* WORK TO COMPLETE *
What is needed is the whole of the data, set down exactly.

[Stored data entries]
Estimates, from a fitted model

For each compound: ML-estimated mean atomic volume [Å³]; ML-estimated ΔH_f [eV/atom]
ThEr4Si2 is 26 -0.64
Rb2UAs2O9 is 17.7 -2.25
Th6Rh7 is 22 -0.94
NpCuPS is 17.9 -1.16
ThWSO7 is 14.1 -2.47
K2ThPd3S6 is 24 -1.14
PuGa2Au2 is 19.6 -0.56
UBaTe2O8 is 16.4 -2.30
ThCu is 23 -0.19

* YOUR RESPONSE *
Estimates, from a fitted model

For each compound: ML-estimated mean atomic volume [Å³]; ML-estimated ΔH_f [eV/atom]
ThEr4Si2 is 26 -0.64
Rb2UAs2O9 is 17.7 -2.25
Th6Rh7 is 22 -0.94
NpCuPS is 17.9 -1.16
ThWSO7 is 14.1 -2.47
K2ThPd3S6 is 24 -1.14
PuGa2Au2 is 19.6 -0.56
UBaTe2O8 is 16.4 -2.30
ThCu is 23 -0.19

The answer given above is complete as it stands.